WHAT YOU ARE ASKED TO DO - Write out the full listing exactly.
┌────────
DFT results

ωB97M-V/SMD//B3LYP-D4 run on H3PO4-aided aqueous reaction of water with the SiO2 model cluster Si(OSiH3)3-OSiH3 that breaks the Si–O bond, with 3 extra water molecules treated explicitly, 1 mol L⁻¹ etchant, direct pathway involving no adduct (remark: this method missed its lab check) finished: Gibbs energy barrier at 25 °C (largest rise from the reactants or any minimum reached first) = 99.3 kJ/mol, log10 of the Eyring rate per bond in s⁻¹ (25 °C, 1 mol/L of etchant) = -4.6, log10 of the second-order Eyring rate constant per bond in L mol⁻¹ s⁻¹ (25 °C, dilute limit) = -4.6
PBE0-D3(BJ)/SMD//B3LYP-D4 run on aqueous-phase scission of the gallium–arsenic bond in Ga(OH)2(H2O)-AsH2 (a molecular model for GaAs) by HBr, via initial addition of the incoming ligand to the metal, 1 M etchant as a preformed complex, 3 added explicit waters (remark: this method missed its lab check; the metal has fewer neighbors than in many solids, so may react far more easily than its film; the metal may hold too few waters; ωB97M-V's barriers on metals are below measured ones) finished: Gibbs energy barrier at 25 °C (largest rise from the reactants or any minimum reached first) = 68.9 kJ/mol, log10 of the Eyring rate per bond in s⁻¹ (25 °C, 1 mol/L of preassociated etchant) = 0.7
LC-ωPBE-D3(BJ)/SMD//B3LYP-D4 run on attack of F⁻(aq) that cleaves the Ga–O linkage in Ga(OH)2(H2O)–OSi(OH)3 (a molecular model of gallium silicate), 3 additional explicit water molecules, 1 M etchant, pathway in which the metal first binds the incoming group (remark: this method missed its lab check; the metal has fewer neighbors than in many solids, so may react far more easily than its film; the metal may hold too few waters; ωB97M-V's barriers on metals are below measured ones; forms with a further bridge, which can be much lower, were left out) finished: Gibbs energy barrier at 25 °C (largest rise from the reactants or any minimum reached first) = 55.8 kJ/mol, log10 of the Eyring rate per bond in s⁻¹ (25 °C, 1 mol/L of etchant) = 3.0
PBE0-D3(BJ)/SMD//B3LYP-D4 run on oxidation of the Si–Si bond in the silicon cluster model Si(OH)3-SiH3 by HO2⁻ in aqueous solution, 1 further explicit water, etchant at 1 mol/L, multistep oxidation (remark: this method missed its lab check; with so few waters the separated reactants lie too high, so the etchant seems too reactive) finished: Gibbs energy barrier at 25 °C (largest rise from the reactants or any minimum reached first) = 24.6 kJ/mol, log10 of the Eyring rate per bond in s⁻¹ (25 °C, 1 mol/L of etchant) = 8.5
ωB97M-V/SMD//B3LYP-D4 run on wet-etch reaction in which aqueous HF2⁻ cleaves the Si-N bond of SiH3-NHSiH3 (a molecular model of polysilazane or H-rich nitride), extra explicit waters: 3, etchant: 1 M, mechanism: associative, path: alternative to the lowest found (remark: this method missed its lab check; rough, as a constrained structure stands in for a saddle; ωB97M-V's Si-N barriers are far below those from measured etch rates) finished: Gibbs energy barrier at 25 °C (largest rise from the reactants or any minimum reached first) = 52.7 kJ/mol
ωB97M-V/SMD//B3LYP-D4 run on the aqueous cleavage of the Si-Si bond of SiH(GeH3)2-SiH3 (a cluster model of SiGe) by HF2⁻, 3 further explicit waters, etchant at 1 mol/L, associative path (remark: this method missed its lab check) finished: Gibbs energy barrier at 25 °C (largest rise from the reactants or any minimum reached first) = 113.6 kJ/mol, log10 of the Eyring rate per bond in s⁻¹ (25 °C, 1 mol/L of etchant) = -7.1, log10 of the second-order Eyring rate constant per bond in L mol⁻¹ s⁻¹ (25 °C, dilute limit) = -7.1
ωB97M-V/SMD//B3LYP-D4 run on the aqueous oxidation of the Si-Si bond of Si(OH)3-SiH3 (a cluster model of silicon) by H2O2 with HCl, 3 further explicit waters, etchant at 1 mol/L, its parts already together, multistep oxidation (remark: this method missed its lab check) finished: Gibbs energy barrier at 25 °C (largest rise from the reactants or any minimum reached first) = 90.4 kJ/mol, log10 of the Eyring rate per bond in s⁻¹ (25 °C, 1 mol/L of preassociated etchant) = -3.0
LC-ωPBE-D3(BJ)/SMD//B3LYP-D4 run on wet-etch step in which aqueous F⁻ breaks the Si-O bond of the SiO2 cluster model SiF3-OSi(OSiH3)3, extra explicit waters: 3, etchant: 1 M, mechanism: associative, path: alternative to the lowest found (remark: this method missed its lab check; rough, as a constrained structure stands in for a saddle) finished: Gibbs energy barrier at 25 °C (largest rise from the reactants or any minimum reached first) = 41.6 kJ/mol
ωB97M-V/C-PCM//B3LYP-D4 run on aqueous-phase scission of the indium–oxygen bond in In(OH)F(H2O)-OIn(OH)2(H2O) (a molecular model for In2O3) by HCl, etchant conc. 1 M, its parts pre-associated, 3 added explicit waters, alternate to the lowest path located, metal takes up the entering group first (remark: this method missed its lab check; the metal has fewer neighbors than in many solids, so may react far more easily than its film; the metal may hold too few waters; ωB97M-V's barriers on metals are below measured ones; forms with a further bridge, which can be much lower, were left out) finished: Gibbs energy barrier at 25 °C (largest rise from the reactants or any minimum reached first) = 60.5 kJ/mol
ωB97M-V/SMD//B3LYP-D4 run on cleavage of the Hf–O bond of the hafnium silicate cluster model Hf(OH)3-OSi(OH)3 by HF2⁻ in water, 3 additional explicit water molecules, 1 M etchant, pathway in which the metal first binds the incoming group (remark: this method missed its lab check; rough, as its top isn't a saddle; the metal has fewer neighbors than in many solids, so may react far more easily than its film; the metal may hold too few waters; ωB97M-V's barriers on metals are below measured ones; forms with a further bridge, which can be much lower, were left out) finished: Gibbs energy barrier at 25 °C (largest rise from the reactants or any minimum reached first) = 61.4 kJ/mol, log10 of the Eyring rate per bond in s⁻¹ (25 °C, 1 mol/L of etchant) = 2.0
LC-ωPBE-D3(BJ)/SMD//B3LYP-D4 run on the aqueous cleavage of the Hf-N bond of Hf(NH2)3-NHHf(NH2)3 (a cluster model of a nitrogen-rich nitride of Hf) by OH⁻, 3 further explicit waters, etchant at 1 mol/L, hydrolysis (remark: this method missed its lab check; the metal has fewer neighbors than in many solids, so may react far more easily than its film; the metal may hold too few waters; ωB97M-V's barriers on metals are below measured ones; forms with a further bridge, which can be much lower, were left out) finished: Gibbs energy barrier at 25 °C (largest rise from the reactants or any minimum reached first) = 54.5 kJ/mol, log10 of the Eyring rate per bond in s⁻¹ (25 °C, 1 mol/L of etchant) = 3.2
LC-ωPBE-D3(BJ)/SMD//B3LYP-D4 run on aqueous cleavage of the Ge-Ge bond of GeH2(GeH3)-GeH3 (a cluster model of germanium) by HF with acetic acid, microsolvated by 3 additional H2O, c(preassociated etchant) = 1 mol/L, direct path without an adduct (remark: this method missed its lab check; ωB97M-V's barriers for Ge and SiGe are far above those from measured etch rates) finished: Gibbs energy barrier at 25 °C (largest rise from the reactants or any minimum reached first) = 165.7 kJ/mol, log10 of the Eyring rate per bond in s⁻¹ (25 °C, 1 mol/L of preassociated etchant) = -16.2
└────────
SOLUTION TO THIS PROBLEM -
DFT results

ωB97M-V/SMD//B3LYP-D4 run on H3PO4-aided aqueous reaction of water with the SiO2 model cluster Si(OSiH3)3-OSiH3 that breaks the Si–O bond, with 3 extra water molecules treated explicitly, 1 mol L⁻¹ etchant, direct pathway involving no adduct (remark: this method missed its lab check) finished: Gibbs energy barrier at 25 °C (largest rise from the reactants or any minimum reached first) = 99.3 kJ/mol, log10 of the Eyring rate per bond in s⁻¹ (25 °C, 1 mol/L of etchant) = -4.6, log10 of the second-order Eyring rate constant per bond in L mol⁻¹ s⁻¹ (25 °C, dilute limit) = -4.6
PBE0-D3(BJ)/SMD//B3LYP-D4 run on aqueous-phase scission of the gallium–arsenic bond in Ga(OH)2(H2O)-AsH2 (a molecular model for GaAs) by HBr, via initial addition of the incoming ligand to the metal, 1 M etchant as a preformed complex, 3 added explicit waters (remark: this method missed its lab check; the metal has fewer neighbors than in many solids, so may react far more easily than its film; the metal may hold too few waters; ωB97M-V's barriers on metals are below measured ones) finished: Gibbs energy barrier at 25 °C (largest rise from the reactants or any minimum reached first) = 68.9 kJ/mol, log10 of the Eyring rate per bond in s⁻¹ (25 °C, 1 mol/L of preassociated etchant) = 0.7
LC-ωPBE-D3(BJ)/SMD//B3LYP-D4 run on attack of F⁻(aq) that cleaves the Ga–O linkage in Ga(OH)2(H2O)–OSi(OH)3 (a molecular model of gallium silicate), 3 additional explicit water molecules, 1 M etchant, pathway in which the metal first binds the incoming group (remark: this method missed its lab check; the metal has fewer neighbors than in many solids, so may react far more easily than its film; the metal may hold too few waters; ωB97M-V's barriers on metals are below measured ones; forms with a further bridge, which can be much lower, were left out) finished: Gibbs energy barrier at 25 °C (largest rise from the reactants or any minimum reached first) = 55.8 kJ/mol, log10 of the Eyring rate per bond in s⁻¹ (25 °C, 1 mol/L of etchant) = 3.0
PBE0-D3(BJ)/SMD//B3LYP-D4 run on oxidation of the Si–Si bond in the silicon cluster model Si(OH)3-SiH3 by HO2⁻ in aqueous solution, 1 further explicit water, etchant at 1 mol/L, multistep oxidation (remark: this method missed its lab check; with so few waters the separated reactants lie too high, so the etchant seems too reactive) finished: Gibbs energy barrier at 25 °C (largest rise from the reactants or any minimum reached first) = 24.6 kJ/mol, log10 of the Eyring rate per bond in s⁻¹ (25 °C, 1 mol/L of etchant) = 8.5
ωB97M-V/SMD//B3LYP-D4 run on wet-etch reaction in which aqueous HF2⁻ cleaves the Si-N bond of SiH3-NHSiH3 (a molecular model of polysilazane or H-rich nitride), extra explicit waters: 3, etchant: 1 M, mechanism: associative, path: alternative to the lowest found (remark: this method missed its lab check; rough, as a constrained structure stands in for a saddle; ωB97M-V's Si-N barriers are far below those from measured etch rates) finished: Gibbs energy barrier at 25 °C (largest rise from the reactants or any minimum reached first) = 52.7 kJ/mol
ωB97M-V/SMD//B3LYP-D4 run on the aqueous cleavage of the Si-Si bond of SiH(GeH3)2-SiH3 (a cluster model of SiGe) by HF2⁻, 3 further explicit waters, etchant at 1 mol/L, associative path (remark: this method missed its lab check) finished: Gibbs energy barrier at 25 °C (largest rise from the reactants or any minimum reached first) = 113.6 kJ/mol, log10 of the Eyring rate per bond in s⁻¹ (25 °C, 1 mol/L of etchant) = -7.1, log10 of the second-order Eyring rate constant per bond in L mol⁻¹ s⁻¹ (25 °C, dilute limit) = -7.1
ωB97M-V/SMD//B3LYP-D4 run on the aqueous oxidation of the Si-Si bond of Si(OH)3-SiH3 (a cluster model of silicon) by H2O2 with HCl, 3 further explicit waters, etchant at 1 mol/L, its parts already together, multistep oxidation (remark: this method missed its lab check) finished: Gibbs energy barrier at 25 °C (largest rise from the reactants or any minimum reached first) = 90.4 kJ/mol, log10 of the Eyring rate per bond in s⁻¹ (25 °C, 1 mol/L of preassociated etchant) = -3.0
LC-ωPBE-D3(BJ)/SMD//B3LYP-D4 run on wet-etch step in which aqueous F⁻ breaks the Si-O bond of the SiO2 cluster model SiF3-OSi(OSiH3)3, extra explicit waters: 3, etchant: 1 M, mechanism: associative, path: alternative to the lowest found (remark: this method missed its lab check; rough, as a constrained structure stands in for a saddle) finished: Gibbs energy barrier at 25 °C (largest rise from the reactants or any minimum reached first) = 41.6 kJ/mol
ωB97M-V/C-PCM//B3LYP-D4 run on aqueous-phase scission of the indium–oxygen bond in In(OH)F(H2O)-OIn(OH)2(H2O) (a molecular model for In2O3) by HCl, etchant conc. 1 M, its parts pre-associated, 3 added explicit waters, alternate to the lowest path located, metal takes up the entering group first (remark: this method missed its lab check; the metal has fewer neighbors than in many solids, so may react far more easily than its film; the metal may hold too few waters; ωB97M-V's barriers on metals are below measured ones; forms with a further bridge, which can be much lower, were left out) finished: Gibbs energy barrier at 25 °C (largest rise from the reactants or any minimum reached first) = 60.5 kJ/mol
ωB97M-V/SMD//B3LYP-D4 run on cleavage of the Hf–O bond of the hafnium silicate cluster model Hf(OH)3-OSi(OH)3 by HF2⁻ in water, 3 additional explicit water molecules, 1 M etchant, pathway in which the metal first binds the incoming group (remark: this method missed its lab check; rough, as its top isn't a saddle; the metal has fewer neighbors than in many solids, so may react far more easily than its film; the metal may hold too few waters; ωB97M-V's barriers on metals are below measured ones; forms with a further bridge, which can be much lower, were left out) finished: Gibbs energy barrier at 25 °C (largest rise from the reactants or any minimum reached first) = 61.4 kJ/mol, log10 of the Eyring rate per bond in s⁻¹ (25 °C, 1 mol/L of etchant) = 2.0
LC-ωPBE-D3(BJ)/SMD//B3LYP-D4 run on the aqueous cleavage of the Hf-N bond of Hf(NH2)3-NHHf(NH2)3 (a cluster model of a nitrogen-rich nitride of Hf) by OH⁻, 3 further explicit waters, etchant at 1 mol/L, hydrolysis (remark: this method missed its lab check; the metal has fewer neighbors than in many solids, so may react far more easily than its film; the metal may hold too few waters; ωB97M-V's barriers on metals are below measured ones; forms with a further bridge, which can be much lower, were left out) finished: Gibbs energy barrier at 25 °C (largest rise from the reactants or any minimum reached first) = 54.5 kJ/mol, log10 of the Eyring rate per bond in s⁻¹ (25 °C, 1 mol/L of etchant) = 3.2
LC-ωPBE-D3(BJ)/SMD//B3LYP-D4 run on aqueous cleavage of the Ge-Ge bond of GeH2(GeH3)-GeH3 (a cluster model of germanium) by HF with acetic acid, microsolvated by 3 additional H2O, c(preassociated etchant) = 1 mol/L, direct path without an adduct (remark: this method missed its lab check; ωB97M-V's barriers for Ge and SiGe are far above those from measured etch rates) finished: Gibbs energy barrier at 25 °C (largest rise from the reactants or any minimum reached first) = 165.7 kJ/mol, log10 of the Eyring rate per bond in s⁻¹ (25 °C, 1 mol/L of preassociated etchant) = -16.2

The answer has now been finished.